§ **PROMPT**: Copy all records verbatim.

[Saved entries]
_ _ _ _ _ _ _
DFT results

crystal, space group, system, method, median energy of optical excitations [eV]
N, P63/mmc, under an applied pressure of 0.5 GPa, r2SCAN+D3(BJ), 11.90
First-principles data

crystal & symmetry & case & functional & remark & result \\
\hline
rocksalt cadmium telluride & - & - & SCAN & - & density of states within about 0.2 eV of the Fermi level 0.376 states/eV per atom; mean Fermi velocity 5.469 10⁵ m/s \\
FeCoPd & Imm2 & - & WC & - & density of states within about 0.2 eV of the Fermi level 1.078 states/eV per atom; mean Fermi velocity 2.533 10⁵ m/s; spin polarisation near the Fermi level -73.25 %; largest spin moment on one atom 2.771 μB \\
BaNaP6 & Cm & +1.12% shear strain between [001] and [010] & r2SCAN & - & density of states within about 0.2 eV of the Fermi level 0.180 states/eV per atom; energy relative to the unstrained cell 0.113 meV/atom; shear stress 0.125 GPa \\
MoCo3GeSi3 & R3 & pressurized to 6 GPa & LAK & doubtful: the average over energy may be far from the value at the Fermi level itself, and can even change the other way & density of states within about 0.2 eV of the Fermi level 0.676 states/eV per atom \\
1T-PtSe2 & P-3m1 & on the lattice of PtS2 & LDA & - & density of states within about 0.2 eV of the Fermi level 0.282 states/eV per atom; mean Fermi velocity 4.282 10⁵ m/s \\
FeNi2 & I4/mmm & (001) in-plane biaxial strain of +1.6% & PBEsol & - & density of states within about 0.2 eV of the Fermi level 0.788 states/eV per atom; mean Fermi velocity 3.740 10⁵ m/s; spin polarisation near the Fermi level -52.34 %; largest spin moment on one atom 2.582 μB; energy relative to the unstrained cell 4.047 meV/atom; mean in-plane stress, positive in tension 3.997 GPa \\
TiCo2Hg & Fm-3m & - & PBE & doubtful & density of states within about 0.2 eV of the Fermi level 0.407 states/eV per atom \\
Ru2AlNi & P2/m & pressurized to 5 GPa & LDA & - & density of states within about 0.2 eV of the Fermi level 1.084 states/eV per atom; mean Fermi velocity 2.874 10⁵ m/s \\
CaTiB4C4 & P4/m & -3% biaxial strain in (001), no Poisson relaxation & vdW-DF & - & density of states within about 0.2 eV of the Fermi level 0.138 states/eV per atom \\
HfZrMo4 & F-43m & -3% strain applied along the [001] axis & LDA+SOC & - & density of states within about 0.2 eV of the Fermi level 0.572 states/eV per atom \\
FeBiI & Pmn2_1 & - & PBEsol & - & density of states within about 0.2 eV of the Fermi level 0.727 states/eV per atom; spin polarisation near the Fermi level -48.85 %; largest spin moment on one atom 1.849 μB \\
AlBNAs & R3m & lattice parameters set to AlBNP values & r2SCAN & - & density of states within about 0.2 eV of the Fermi level 0.229 states/eV per atom \\
PdAg2Cu3Sn2 & Pm & -2.4% strain applied along the [100] axis & LDA & - & density of states within about 0.2 eV of the Fermi level 0.304 states/eV per atom; uniaxial stress, positive in tension -2.470 GPa \\
NbWO4 & Cmmm & - & LAK & - & density of states within about 0.2 eV of the Fermi level 0.485 states/eV per atom \\
Zr2GeSi3 & C2 & on the lattice of Ti2GeSi3 & PBEsol & - & density of states within about 0.2 eV of the Fermi level 0.305 states/eV per atom \\
CuPt-ordered InGaSb2 & R3m & - & RPBE & doubtful & density of states within about 0.2 eV of the Fermi level 0.013 states/eV per atom \\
GGA-PBEsol gives V2CoNi2Si4(11-20) in #156 (5.6 Å thick film) a surface energy σ of 1.89 J m⁻².

rigid-ion Morse (force field) gives gadolinium disilicate(010) in #14 (5.5 Å thick film) a surface energy σ of 1.05 J m⁻².

PET-OMat-S (machine-learned potential) gives Sc3RhGaAl2Sn2(010) in #38 (17.9 Å thick film) a surface energy σ of 0.96 J m⁻².

BEEF-vdW gives Ba8Pt3Pd2(110) in #12 (22.9 Å thick film) (remark: doubtful: it includes the strain energy of another functional's geometry) a surface energy σ of 0.41 J m⁻².

EAM (force field) predicts that the (11-20) surface of CoPdNi3 in R3m (5.1 Å film) has a surface energy σ of 1.90 J m⁻².

HSE gives V3B3C(001) in #63 (7.4 Å thick film) (remark: doubtful: it includes the strain energy of another functional's geometry) a surface energy σ of 3.69 J m⁻².

PET-OMat-S (machine-learned potential) gives Ti3VC2N2(010) in #12 (4.5 Å thick film) a surface energy σ of 2.89 J m⁻².

r²SCAN gives HfTi3Pd2(110) in #99 (6.6 Å thick film) a surface energy σ of 2.08 J m⁻².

When the ZrHf3YCa2LiO12 (100) surface (P41, No. 76) is calculated with r2SCAN, the IP is 4.7 eV. We ran r2SCAN on the Al2Sr2SiO7 (201) surface (P-421m, No. 113) and found that its IP is 6.0 eV. We ran r2SCAN on the Ta5N9H2 (001) surface (C2/m, No. 12) and found that its IP is 5.1 eV.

DFT results

ThCuAsO (P4/nmm) was studied in r²SCAN, where its net spin moment equals 0.00 μB/atom.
_ _ _ _ _ _ _
§ **RESPONSE TO THIS EXERCISE**:
DFT results

crystal, space group, system, method, median energy of optical excitations [eV]
N, P63/mmc, under an applied pressure of 0.5 GPa, r2SCAN+D3(BJ), 11.90
First-principles data

crystal & symmetry & case & functional & remark & result \\
\hline
rocksalt cadmium telluride & - & - & SCAN & - & density of states within about 0.2 eV of the Fermi level 0.376 states/eV per atom; mean Fermi velocity 5.469 10⁵ m/s \\
FeCoPd & Imm2 & - & WC & - & density of states within about 0.2 eV of the Fermi level 1.078 states/eV per atom; mean Fermi velocity 2.533 10⁵ m/s; spin polarisation near the Fermi level -73.25 %; largest spin moment on one atom 2.771 μB \\
BaNaP6 & Cm & +1.12% shear strain between [001] and [010] & r2SCAN & - & density of states within about 0.2 eV of the Fermi level 0.180 states/eV per atom; energy relative to the unstrained cell 0.113 meV/atom; shear stress 0.125 GPa \\
MoCo3GeSi3 & R3 & pressurized to 6 GPa & LAK & doubtful: the average over energy may be far from the value at the Fermi level itself, and can even change the other way & density of states within about 0.2 eV of the Fermi level 0.676 states/eV per atom \\
1T-PtSe2 & P-3m1 & on the lattice of PtS2 & LDA & - & density of states within about 0.2 eV of the Fermi level 0.282 states/eV per atom; mean Fermi velocity 4.282 10⁵ m/s \\
FeNi2 & I4/mmm & (001) in-plane biaxial strain of +1.6% & PBEsol & - & density of states within about 0.2 eV of the Fermi level 0.788 states/eV per atom; mean Fermi velocity 3.740 10⁵ m/s; spin polarisation near the Fermi level -52.34 %; largest spin moment on one atom 2.582 μB; energy relative to the unstrained cell 4.047 meV/atom; mean in-plane stress, positive in tension 3.997 GPa \\
TiCo2Hg & Fm-3m & - & PBE & doubtful & density of states within about 0.2 eV of the Fermi level 0.407 states/eV per atom \\
Ru2AlNi & P2/m & pressurized to 5 GPa & LDA & - & density of states within about 0.2 eV of the Fermi level 1.084 states/eV per atom; mean Fermi velocity 2.874 10⁵ m/s \\
CaTiB4C4 & P4/m & -3% biaxial strain in (001), no Poisson relaxation & vdW-DF & - & density of states within about 0.2 eV of the Fermi level 0.138 states/eV per atom \\
HfZrMo4 & F-43m & -3% strain applied along the [001] axis & LDA+SOC & - & density of states within about 0.2 eV of the Fermi level 0.572 states/eV per atom \\
FeBiI & Pmn2_1 & - & PBEsol & - & density of states within about 0.2 eV of the Fermi level 0.727 states/eV per atom; spin polarisation near the Fermi level -48.85 %; largest spin moment on one atom 1.849 μB \\
AlBNAs & R3m & lattice parameters set to AlBNP values & r2SCAN & - & density of states within about 0.2 eV of the Fermi level 0.229 states/eV per atom \\
PdAg2Cu3Sn2 & Pm & -2.4% strain applied along the [100] axis & LDA & - & density of states within about 0.2 eV of the Fermi level 0.304 states/eV per atom; uniaxial stress, positive in tension -2.470 GPa \\
NbWO4 & Cmmm & - & LAK & - & density of states within about 0.2 eV of the Fermi level 0.485 states/eV per atom \\
Zr2GeSi3 & C2 & on the lattice of Ti2GeSi3 & PBEsol & - & density of states within about 0.2 eV of the Fermi level 0.305 states/eV per atom \\
CuPt-ordered InGaSb2 & R3m & - & RPBE & doubtful & density of states within about 0.2 eV of the Fermi level 0.013 states/eV per atom \\
GGA-PBEsol gives V2CoNi2Si4(11-20) in #156 (5.6 Å thick film) a surface energy σ of 1.89 J m⁻².

rigid-ion Morse (force field) gives gadolinium disilicate(010) in #14 (5.5 Å thick film) a surface energy σ of 1.05 J m⁻².

PET-OMat-S (machine-learned potential) gives Sc3RhGaAl2Sn2(010) in #38 (17.9 Å thick film) a surface energy σ of 0.96 J m⁻².

BEEF-vdW gives Ba8Pt3Pd2(110) in #12 (22.9 Å thick film) (remark: doubtful: it includes the strain energy of another functional's geometry) a surface energy σ of 0.41 J m⁻².

EAM (force field) predicts that the (11-20) surface of CoPdNi3 in R3m (5.1 Å film) has a surface energy σ of 1.90 J m⁻².

HSE gives V3B3C(001) in #63 (7.4 Å thick film) (remark: doubtful: it includes the strain energy of another functional's geometry) a surface energy σ of 3.69 J m⁻².

PET-OMat-S (machine-learned potential) gives Ti3VC2N2(010) in #12 (4.5 Å thick film) a surface energy σ of 2.89 J m⁻².

r²SCAN gives HfTi3Pd2(110) in #99 (6.6 Å thick film) a surface energy σ of 2.08 J m⁻².

When the ZrHf3YCa2LiO12 (100) surface (P41, No. 76) is calculated with r2SCAN, the IP is 4.7 eV. We ran r2SCAN on the Al2Sr2SiO7 (201) surface (P-421m, No. 113) and found that its IP is 6.0 eV. We ran r2SCAN on the Ta5N9H2 (001) surface (C2/m, No. 12) and found that its IP is 5.1 eV.

DFT results

ThCuAsO (P4/nmm) was studied in r²SCAN, where its net spin moment equals 0.00 μB/atom.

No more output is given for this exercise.